### PROBLEM
Go through the entries below and print, exactly, the lines starting at the one with "V5Cr4Zn (P4/mmm); DFT" and ending at the one with "NbMo5 (C2/m); HSE06", keeping both ends and no others.

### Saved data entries
_ _ _

AcHBrI (R3m), S incorporated on the Br sublattice, on 1 of 7 sublattice sites; MS-B86bl (remark: doubtful: it includes the strain energy of another functional's geometry); ΔE_sub 2.55 eV
Fe5B2Si (I4/mcm), Mn incorporated on the Si sublattice, on 1 of 4 sublattice sites; DFT (PBEsol) (remark: doubtful: it relaxed to a cell whose proportions differ from the given one's by over 8%); electronic DOS in a window of about ±0.4 eV centered on the Fermi energy 0.912 states/eV per atom; spin polarization around the Fermi energy -35.82 %; M_tot per cell 28.26 Bohr magnetons; max. atomic spin moment m_s 1.876 Bohr magnetons
ZrPdIn5 (P4/mmm), Pt substituting for Pd, 1 in 4; PET-OMat-S (machine-learned potential); ΔE_sub -0.05 eV
Sc5As4Se (C2/m), Sb incorporated on the As sublattice (site 2 of 2), on 1 of 12 sublattice sites; MACE-MPA-0 (machine-learned potential); ΔE_sub 1.23 eV
MnRh5Cu2 (I4/mmm), (100)-oriented surface, 7.5 Å thick film; r2SCAN meta-GGA; electron work function 4.83 eV
Hf2Ni2Ga (P4/mbm); HSE06 hybrid DFT; electronic DOS in a window of about ±0.2 eV centered on the Fermi energy 0.455 states/eV per atom
V5Cr4Zn (P4/mmm); DFT (PBEsol); lowest optical phonon frequency at Γ (imaginary shown as negative) 15.88 cm^-1
CuAuB2S4 (P1); DFT (PBEsol); polycrystalline longitudinal sound velocity 4.784 km s⁻¹; polycrystalline shear wave velocity 2.685 km s⁻¹; Debye temperature Θ_D from the average sound velocity 351.0 K
D022 VAl3 (I4/mmm), Ru substituting for Al (site 2 of 2), 1 in 27; HSE12s; electronic DOS in a window of about ±0.4 eV centered on the Fermi energy 0.355 states/eV per atom
Au7Cu2 (P-62m), Zn incorporated on the Au sublattice (12-fold site), on 1 of 21 sublattice sites; HSE06 hybrid DFT (remark: doubtful); electronic DOS in a window of about ±0.4 eV centered on the Fermi energy 0.238 states/eV per atom
TaPt5 (Cmmm); DFT (PBEsol); volume 15.3 Å^3/atom
NbMo5 (C2/m); HSE06 hybrid DFT; electronic DOS in a window of about ±0.4 eV centered on the Fermi energy 0.446 states/eV per atom
KNbO3 (R-3); SevenNet-0 (machine-learned potential); Hill-averaged shear modulus G_H 27.90 GPa; Young's modulus E in the Hill approximation 73.22 GPa; elastic modulus C11 143.7 GPa; elastic modulus C12 70.64 GPa; elastic modulus C13 29.50 GPa; elastic modulus C33 80.24 GPa
OsRuP4 (P2/m), (110)-oriented surface, 7.5 Å thick film; HSEsol+SOC (remark: doubtful: it includes the strain energy of another functional's geometry); γ_surf 2.04 J m-2
Rb2FeSe2O6 (R-3m), Ag incorporated on the Fe sublattice, on 1 of 4 sublattice sites; r2SCAN meta-GGA; M_tot per cell 13 Bohr magnetons; max. atomic spin moment m_s 3.792 Bohr magnetons
Ru2IrSi3 (P4/mmm), (110)-oriented surface, 10.4 Å thick film; r2SCAN meta-GGA; γ_surf 0.88 J m-2
Zn2CdHgTe2Se2 (C2); SevenNet-0+D3(BJ) (machine-learned potential); Hill-averaged shear modulus G_H 11.77 GPa; Young's modulus E in the Hill approximation 32.69 GPa; highest zone-center phonon frequency of the computed cell 189.7 cm^-1; alloy formation enthalpy from the I-42m parent compounds Zn2CdHgSe4 and Zn2CdHgTe4 7.854 meV atom⁻¹; Voigt-Reuss-Hill Poisson ratio ν_VRH 0.389; polycrystalline longitudinal sound velocity 3.219 km s⁻¹
V5MoMn4 (P4/mmm), (101)-oriented surface, 11.3 Å thick film; r2SCAN meta-GGA; average nearest-neighbor distance ⟨d_NN⟩ 2.399 Å; slab thickness between the outermost nuclei 10.57 Å; shortest interatomic distance 2.273 Å
Sn4PtS5Se5 (Cm), 2D form, 1L; r2SCAN+D3(BJ); cleaving energy 0.28 J m-2
NbMoSn4 (I4/mcm), Sb incorporated on the Sn sublattice, on 1 of 16 sublattice sites; HSE06 hybrid DFT; electronic DOS in a window of about ±0.4 eV centered on the Fermi energy 0.432 states/eV per atom
VRh7 (Fm-3m), neutral antisite Rh on the vanadium sublattice, 32-atom simulation cell, Rh-rich chemical potentials; DFT (PBEsol); energy of formation 0.00 eV
NbCoB2 (Pnma), (010)-oriented surface, 4.7 Å thick film; r2SCAN+rVV10; electronic DOS in a window of about ±0.2 eV centered on the Fermi energy 0.746 states/eV per atom
CaMgGe (Pnma), (001)-oriented surface, 16.6 Å thick film; DFT (PBEsol); γ_surf 0.91 J m-2
RbAuTe (P6_3/mmc), K incorporated on the Rb sublattice, on 1 of 8 sublattice sites; BEEF-vdW; ΔE_sub 0.05 eV
In3BiTe4 (I4/mmm), (100)-oriented surface, 6.2 Å thick film; r2SCAN meta-GGA (remark: doubtful); electronic DOS in a window of about ±0.2 eV centered on the Fermi energy 0.376 states/eV per atom
BaAlSnH (P3m1), neutral missing Ba atom, 36 atoms per supercell; r2SCAN meta-GGA; average displacement of first-nearest-neighbor atoms away from the defect site 0.155 Å; maximum atomic displacement in the host lattice 0.158 Å
CaTaAs2 (R-3m), La incorporated on the Ca sublattice, on 1 of 7 sublattice sites; DFT-LDA (remark: doubtful: it includes the strain energy of another functional's geometry); ΔE_sub -0.29 eV
HfTi2N3 (P4/nmm), neutral missing Hf atom, 48 atoms per supercell; DFT (PBEsol); electronic DOS in a window of about ±0.4 eV centered on the Fermi energy 0.354 states/eV per atom
Mg9Si5 (P6_3/m), Zn incorporated on the Si sublattice (site 2 of 3), on 1 of 10 sublattice sites; DFT (PBEsol); electronic DOS in a window of about ±0.4 eV centered on the Fermi energy 0.235 states/eV per atom
Ag3AsSe4 (P-43m); HSE06 hybrid DFT; electronic DOS in a window of about ±0.4 eV centered on the Fermi energy 0.270 states/eV per atom
Pb3O4 (Pbam), (100)-oriented surface, 10.2 Å thick film; DFT-LDA; E_vac − E_VBM 6.60 eV
Sn5Ge5Si2 (P3m1), P incorporated on the Ge sublattice (site 1 of 5), on 1 of 15 sublattice sites; DFT-LDA (remark: doubtful); ΔE_sub 0.26 eV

_ _ _

### SOLUTION FOR THIS PROBLEM
V5Cr4Zn (P4/mmm); DFT (PBEsol); lowest optical phonon frequency at Γ (imaginary shown as negative) 15.88 cm^-1
CuAuB2S4 (P1); DFT (PBEsol); polycrystalline longitudinal sound velocity 4.784 km s⁻¹; polycrystalline shear wave velocity 2.685 km s⁻¹; Debye temperature Θ_D from the average sound velocity 351.0 K
D022 VAl3 (I4/mmm), Ru substituting for Al (site 2 of 2), 1 in 27; HSE12s; electronic DOS in a window of about ±0.4 eV centered on the Fermi energy 0.355 states/eV per atom
Au7Cu2 (P-62m), Zn incorporated on the Au sublattice (12-fold site), on 1 of 21 sublattice sites; HSE06 hybrid DFT (remark: doubtful); electronic DOS in a window of about ±0.4 eV centered on the Fermi energy 0.238 states/eV per atom
TaPt5 (Cmmm); DFT (PBEsol); volume 15.3 Å^3/atom
NbMo5 (C2/m); HSE06 hybrid DFT; electronic DOS in a window of about ±0.4 eV centered on the Fermi energy 0.446 states/eV per atom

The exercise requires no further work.